== Activity ==
Copy every entry precisely.

== Recorded data ==
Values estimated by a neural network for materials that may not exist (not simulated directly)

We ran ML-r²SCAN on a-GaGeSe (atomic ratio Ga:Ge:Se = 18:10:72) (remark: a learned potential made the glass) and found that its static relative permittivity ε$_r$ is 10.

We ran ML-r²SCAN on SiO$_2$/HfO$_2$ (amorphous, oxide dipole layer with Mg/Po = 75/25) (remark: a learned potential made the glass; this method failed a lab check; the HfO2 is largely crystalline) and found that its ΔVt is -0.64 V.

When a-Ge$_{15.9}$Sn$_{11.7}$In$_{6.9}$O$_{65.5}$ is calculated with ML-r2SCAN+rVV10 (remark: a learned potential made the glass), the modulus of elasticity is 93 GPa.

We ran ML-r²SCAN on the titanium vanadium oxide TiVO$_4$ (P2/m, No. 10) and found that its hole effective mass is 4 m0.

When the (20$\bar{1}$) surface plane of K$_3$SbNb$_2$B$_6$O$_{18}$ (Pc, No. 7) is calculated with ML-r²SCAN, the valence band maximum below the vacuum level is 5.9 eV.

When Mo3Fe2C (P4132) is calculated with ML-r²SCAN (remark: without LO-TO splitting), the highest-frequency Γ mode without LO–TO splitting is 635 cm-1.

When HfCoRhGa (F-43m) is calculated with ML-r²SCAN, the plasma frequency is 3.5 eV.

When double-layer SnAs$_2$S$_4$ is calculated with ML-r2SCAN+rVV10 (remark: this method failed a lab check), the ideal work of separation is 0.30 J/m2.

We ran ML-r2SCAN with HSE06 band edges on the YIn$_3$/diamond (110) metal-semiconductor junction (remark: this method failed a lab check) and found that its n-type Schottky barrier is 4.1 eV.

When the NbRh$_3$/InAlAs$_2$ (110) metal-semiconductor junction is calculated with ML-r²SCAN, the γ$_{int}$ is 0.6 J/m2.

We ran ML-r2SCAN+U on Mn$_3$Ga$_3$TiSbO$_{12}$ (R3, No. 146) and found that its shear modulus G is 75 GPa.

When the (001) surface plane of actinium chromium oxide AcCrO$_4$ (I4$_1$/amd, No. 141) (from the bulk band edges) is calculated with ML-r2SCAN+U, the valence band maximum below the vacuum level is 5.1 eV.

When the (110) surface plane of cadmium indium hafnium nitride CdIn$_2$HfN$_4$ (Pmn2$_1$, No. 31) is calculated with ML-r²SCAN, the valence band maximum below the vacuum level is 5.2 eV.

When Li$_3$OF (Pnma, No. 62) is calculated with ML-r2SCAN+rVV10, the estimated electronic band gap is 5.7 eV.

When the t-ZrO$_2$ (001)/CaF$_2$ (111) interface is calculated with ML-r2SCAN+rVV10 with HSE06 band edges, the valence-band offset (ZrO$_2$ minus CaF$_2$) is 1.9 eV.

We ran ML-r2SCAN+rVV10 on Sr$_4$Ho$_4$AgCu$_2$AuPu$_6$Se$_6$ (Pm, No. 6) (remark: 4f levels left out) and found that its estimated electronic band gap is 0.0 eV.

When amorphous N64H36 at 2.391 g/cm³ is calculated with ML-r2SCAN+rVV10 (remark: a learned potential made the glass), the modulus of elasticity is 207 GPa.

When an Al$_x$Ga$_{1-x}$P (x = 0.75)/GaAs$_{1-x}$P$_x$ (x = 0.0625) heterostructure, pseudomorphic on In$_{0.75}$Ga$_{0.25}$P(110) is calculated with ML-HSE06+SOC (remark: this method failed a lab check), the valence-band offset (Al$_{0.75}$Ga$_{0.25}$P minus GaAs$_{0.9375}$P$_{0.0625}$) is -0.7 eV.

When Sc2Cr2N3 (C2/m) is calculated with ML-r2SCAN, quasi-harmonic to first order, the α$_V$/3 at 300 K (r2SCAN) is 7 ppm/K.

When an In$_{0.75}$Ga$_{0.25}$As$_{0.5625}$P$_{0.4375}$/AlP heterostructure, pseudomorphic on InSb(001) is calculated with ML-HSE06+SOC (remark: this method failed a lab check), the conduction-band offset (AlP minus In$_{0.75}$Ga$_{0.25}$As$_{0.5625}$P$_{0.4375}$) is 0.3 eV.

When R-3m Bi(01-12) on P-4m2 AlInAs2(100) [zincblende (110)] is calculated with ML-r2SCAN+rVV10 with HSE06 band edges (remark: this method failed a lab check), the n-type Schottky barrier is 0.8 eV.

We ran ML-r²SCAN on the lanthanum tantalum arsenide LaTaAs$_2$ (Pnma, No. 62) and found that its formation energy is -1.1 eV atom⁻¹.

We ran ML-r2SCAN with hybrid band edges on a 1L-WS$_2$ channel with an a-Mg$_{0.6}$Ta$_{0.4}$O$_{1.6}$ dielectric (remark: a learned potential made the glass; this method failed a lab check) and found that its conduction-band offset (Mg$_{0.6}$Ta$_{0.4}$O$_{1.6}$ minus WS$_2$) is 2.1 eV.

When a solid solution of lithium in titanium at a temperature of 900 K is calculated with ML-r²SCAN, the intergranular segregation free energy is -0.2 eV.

== Reply to the exercise ==
Values estimated by a neural network for materials that may not exist (not simulated directly)

We ran ML-r²SCAN on a-GaGeSe (atomic ratio Ga:Ge:Se = 18:10:72) (remark: a learned potential made the glass) and found that its static relative permittivity ε$_r$ is 10.

We ran ML-r²SCAN on SiO$_2$/HfO$_2$ (amorphous, oxide dipole layer with Mg/Po = 75/25) (remark: a learned potential made the glass; this method failed a lab check; the HfO2 is largely crystalline) and found that its ΔVt is -0.64 V.

When a-Ge$_{15.9}$Sn$_{11.7}$In$_{6.9}$O$_{65.5}$ is calculated with ML-r2SCAN+rVV10 (remark: a learned potential made the glass), the modulus of elasticity is 93 GPa.

We ran ML-r²SCAN on the titanium vanadium oxide TiVO$_4$ (P2/m, No. 10) and found that its hole effective mass is 4 m0.

When the (20$\bar{1}$) surface plane of K$_3$SbNb$_2$B$_6$O$_{18}$ (Pc, No. 7) is calculated with ML-r²SCAN, the valence band maximum below the vacuum level is 5.9 eV.

When Mo3Fe2C (P4132) is calculated with ML-r²SCAN (remark: without LO-TO splitting), the highest-frequency Γ mode without LO–TO splitting is 635 cm-1.

When HfCoRhGa (F-43m) is calculated with ML-r²SCAN, the plasma frequency is 3.5 eV.

When double-layer SnAs$_2$S$_4$ is calculated with ML-r2SCAN+rVV10 (remark: this method failed a lab check), the ideal work of separation is 0.30 J/m2.

We ran ML-r2SCAN with HSE06 band edges on the YIn$_3$/diamond (110) metal-semiconductor junction (remark: this method failed a lab check) and found that its n-type Schottky barrier is 4.1 eV.

When the NbRh$_3$/InAlAs$_2$ (110) metal-semiconductor junction is calculated with ML-r²SCAN, the γ$_{int}$ is 0.6 J/m2.

We ran ML-r2SCAN+U on Mn$_3$Ga$_3$TiSbO$_{12}$ (R3, No. 146) and found that its shear modulus G is 75 GPa.

When the (001) surface plane of actinium chromium oxide AcCrO$_4$ (I4$_1$/amd, No. 141) (from the bulk band edges) is calculated with ML-r2SCAN+U, the valence band maximum below the vacuum level is 5.1 eV.

When the (110) surface plane of cadmium indium hafnium nitride CdIn$_2$HfN$_4$ (Pmn2$_1$, No. 31) is calculated with ML-r²SCAN, the valence band maximum below the vacuum level is 5.2 eV.

When Li$_3$OF (Pnma, No. 62) is calculated with ML-r2SCAN+rVV10, the estimated electronic band gap is 5.7 eV.

When the t-ZrO$_2$ (001)/CaF$_2$ (111) interface is calculated with ML-r2SCAN+rVV10 with HSE06 band edges, the valence-band offset (ZrO$_2$ minus CaF$_2$) is 1.9 eV.

We ran ML-r2SCAN+rVV10 on Sr$_4$Ho$_4$AgCu$_2$AuPu$_6$Se$_6$ (Pm, No. 6) (remark: 4f levels left out) and found that its estimated electronic band gap is 0.0 eV.

When amorphous N64H36 at 2.391 g/cm³ is calculated with ML-r2SCAN+rVV10 (remark: a learned potential made the glass), the modulus of elasticity is 207 GPa.

When an Al$_x$Ga$_{1-x}$P (x = 0.75)/GaAs$_{1-x}$P$_x$ (x = 0.0625) heterostructure, pseudomorphic on In$_{0.75}$Ga$_{0.25}$P(110) is calculated with ML-HSE06+SOC (remark: this method failed a lab check), the valence-band offset (Al$_{0.75}$Ga$_{0.25}$P minus GaAs$_{0.9375}$P$_{0.0625}$) is -0.7 eV.

When Sc2Cr2N3 (C2/m) is calculated with ML-r2SCAN, quasi-harmonic to first order, the α$_V$/3 at 300 K (r2SCAN) is 7 ppm/K.

When an In$_{0.75}$Ga$_{0.25}$As$_{0.5625}$P$_{0.4375}$/AlP heterostructure, pseudomorphic on InSb(001) is calculated with ML-HSE06+SOC (remark: this method failed a lab check), the conduction-band offset (AlP minus In$_{0.75}$Ga$_{0.25}$As$_{0.5625}$P$_{0.4375}$) is 0.3 eV.

When R-3m Bi(01-12) on P-4m2 AlInAs2(100) [zincblende (110)] is calculated with ML-r2SCAN+rVV10 with HSE06 band edges (remark: this method failed a lab check), the n-type Schottky barrier is 0.8 eV.

We ran ML-r²SCAN on the lanthanum tantalum arsenide LaTaAs$_2$ (Pnma, No. 62) and found that its formation energy is -1.1 eV atom⁻¹.

We ran ML-r2SCAN with hybrid band edges on a 1L-WS$_2$ channel with an a-Mg$_{0.6}$Ta$_{0.4}$O$_{1.6}$ dielectric (remark: a learned potential made the glass; this method failed a lab check) and found that its conduction-band offset (Mg$_{0.6}$Ta$_{0.4}$O$_{1.6}$ minus WS$_2$) is 2.1 eV.

When a solid solution of lithium in titanium at a temperature of 900 K is calculated with ML-r²SCAN, the intergranular segregation free energy is -0.2 eV.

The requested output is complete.